**Your assignment:**
Here is a listing. Reproduce it exactly.

**Raw data:**
= = =
Simulation summary

| Crystal | Space group | Theory | Hill-averaged shear modulus G_H [GPa] | Aggregate Young's modulus Y (VRH) [GPa] | Enthalpy of mixing ΔH_mix from the F-43m end members GaP and GaSb [meV/atom] | Poisson's ratio ν_H in the Hill approximation | Hardness (Vickers, empirical estimate) [GPa] | Longitudinal wave velocity of the polycrystalline aggregate [km/s] |
|---|---|---|---|---|---|---|---|---|
| ordered GaSb0.75P0.25 | No. 215 | PET-MAD-S 1.6 (machine-learned potential) | 32.20 | 80.60 | 51.67 | 0.252 | 4.862 | 4.286 |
= = =
**Exercise answer:**
Simulation summary

| Crystal | Space group | Theory | Hill-averaged shear modulus G_H [GPa] | Aggregate Young's modulus Y (VRH) [GPa] | Enthalpy of mixing ΔH_mix from the F-43m end members GaP and GaSb [meV/atom] | Poisson's ratio ν_H in the Hill approximation | Hardness (Vickers, empirical estimate) [GPa] | Longitudinal wave velocity of the polycrystalline aggregate [km/s] |
|---|---|---|---|---|---|---|---|---|
| ordered GaSb0.75P0.25 | No. 215 | PET-MAD-S 1.6 (machine-learned potential) | 32.20 | 80.60 | 51.67 | 0.252 | 4.862 | 4.286 |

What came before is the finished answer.